Your task: All lines from the one with "At the r²SCAN+SOC" to the end of the listing below are to be transcribed exactly; both end lines are included, and no other lines are.

Data in this exercise:

DFT results

PET-MAD-S 1.6 (machine-learned potential) run on monoclinic TaNbPt2 in C2/m finished: lowest optical phonon at the zone centre (negative if imaginary) = 73.19 cm⁻¹
PBEsol run on tetragonal Al5P2Sb3 in I-4m2 finished: lowest optical phonon at the zone centre (negative if imaginary) = 52.44 cm⁻¹
PET-MAD-S 1.6 (machine-learned potential) run on B2 NiAl in Pm-3m, +1% uniaxial strain parallel to [110] finished: lowest optical phonon at the zone centre (negative if imaginary) = 296.2 cm⁻¹
HSE06 run on cubic Rb3TeF in Pm-3m, (001) biaxial strain, ε = +2% finished: lowest optical phonon at the zone centre (negative if imaginary) = 41.92 cm⁻¹
r2SCAN run on Cu2InO4 in I41/a finished: lowest optical phonon at the zone centre (negative if imaginary) = 101.2 cm⁻¹
PBEsol run on tetragonal Cs2Sr2BiAs in P4mm finished: lowest optical phonon at the zone centre (negative if imaginary) = 23.88 cm⁻¹
r2SCAN run on cubic MgTiCu4 in F-43m finished: lowest optical phonon at the zone centre (negative if imaginary) = 101.1 cm⁻¹
PET-OMAD-S (machine-learned potential) run on tetragonal BaGa3In in I4mm, in the unit cell of BaGa3Al finished: lowest optical phonon at the zone centre (negative if imaginary) = 18.16 cm⁻¹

Simulation summary

BaBiSbO4 in C2/m was studied in PBEsol+D3 (remark: doubtful: it includes the strain energy of another functional's geometry), where its ΔE_mix vs. C2/m BaBi2O4 and C2/m BaSb2O4 equals -0.744 meV/atom.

First-principles data

According to r2SCAN meta-GGA, tetragonal Au₂SbCuIn₂ in No. 115 has a formation energy of -0.06 eV per atom.
At the r²SCAN+SOC level, cubic MgIr₂ in No. 227 shows a formation energy of -0.23 eV per atom.
At the DFT-LDA level, trigonal Y₂S₂Te in No. 164 shows a formation energy of -2.00 eV per atom.
According to r²SCAN+D3(BJ), TaNb2Se6H3 in Cm has a formation energy of -0.87 eV per atom.
According to HSE06 hybrid DFT, MgPtCuSn in F-43m has a formation energy of -0.51 eV per atom.
According to GGA-PBEsol, monoclinic Cs₂ThCl₄I₂ in No. 12 has a formation energy of -2.02 eV per atom.
According to GGA-PBEsol, BaSn2Ge2 in I4/mmm has a formation energy of -0.33 eV per atom.
According to HSE06 hybrid DFT, tetragonal ordered CdGe₀.₅Si₀.₅Bi₂ in No. 82 has a formation energy of 0.15 eV per atom.
According to GGA-PBEsol, monoclinic ZnCd₂O₃ in No. 9 has a formation energy of -1.15 eV per atom.
At the r²SCAN+D3(BJ) level, Tl3Ga3SSe5 in Cm shows a formation energy of -0.46 eV per atom.
According to PET-MAD-S 1.6 (machine-learned potential), trigonal Lu₃C₂ in No. 164 has a formation energy of -0.55 eV per atom.
At the GGA-PBEsol level, tetragonal Y₂CuIn in No. 123 shows a formation energy of -0.39 eV per atom.
At the r²SCAN+D3(BJ) level, tetragonal NaPVO₄ in No. 82 shows a formation energy of -2.23 eV per atom.
At the rSCAN level, tetragonal ordered Ba₀.₅Sr₀.₅Ga in No. 123 (remark: doubtful: it includes the strain energy of another functional's geometry) shows a formation energy of -0.36 eV per atom.
According to PET-OMAD-S (machine-learned potential), cubic Pt₄In₇Sn in No. 215 has a formation energy of -0.48 eV per atom.
At the PET-OMat-S (machine-learned potential) level, orthorhombic ordered Cs₀.₂₅Rb₀.₅K₀.₂₅H in No. 65 shows a formation energy of -0.18 eV per atom.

Your solution:
At the r²SCAN+SOC level, cubic MgIr₂ in No. 227 shows a formation energy of -0.23 eV per atom.
At the DFT-LDA level, trigonal Y₂S₂Te in No. 164 shows a formation energy of -2.00 eV per atom.
According to r²SCAN+D3(BJ), TaNb2Se6H3 in Cm has a formation energy of -0.87 eV per atom.
According to HSE06 hybrid DFT, MgPtCuSn in F-43m has a formation energy of -0.51 eV per atom.
According to GGA-PBEsol, monoclinic Cs₂ThCl₄I₂ in No. 12 has a formation energy of -2.02 eV per atom.
According to GGA-PBEsol, BaSn2Ge2 in I4/mmm has a formation energy of -0.33 eV per atom.
According to HSE06 hybrid DFT, tetragonal ordered CdGe₀.₅Si₀.₅Bi₂ in No. 82 has a formation energy of 0.15 eV per atom.
According to GGA-PBEsol, monoclinic ZnCd₂O₃ in No. 9 has a formation energy of -1.15 eV per atom.
At the r²SCAN+D3(BJ) level, Tl3Ga3SSe5 in Cm shows a formation energy of -0.46 eV per atom.
According to PET-MAD-S 1.6 (machine-learned potential), trigonal Lu₃C₂ in No. 164 has a formation energy of -0.55 eV per atom.
At the GGA-PBEsol level, tetragonal Y₂CuIn in No. 123 shows a formation energy of -0.39 eV per atom.
At the r²SCAN+D3(BJ) level, tetragonal NaPVO₄ in No. 82 shows a formation energy of -2.23 eV per atom.
At the rSCAN level, tetragonal ordered Ba₀.₅Sr₀.₅Ga in No. 123 (remark: doubtful: it includes the strain energy of another functional's geometry) shows a formation energy of -0.36 eV per atom.
According to PET-OMAD-S (machine-learned potential), cubic Pt₄In₇Sn in No. 215 has a formation energy of -0.48 eV per atom.
At the PET-OMat-S (machine-learned potential) level, orthorhombic ordered Cs₀.₂₅Rb₀.₅K₀.₂₅H in No. 65 shows a formation energy of -0.18 eV per atom.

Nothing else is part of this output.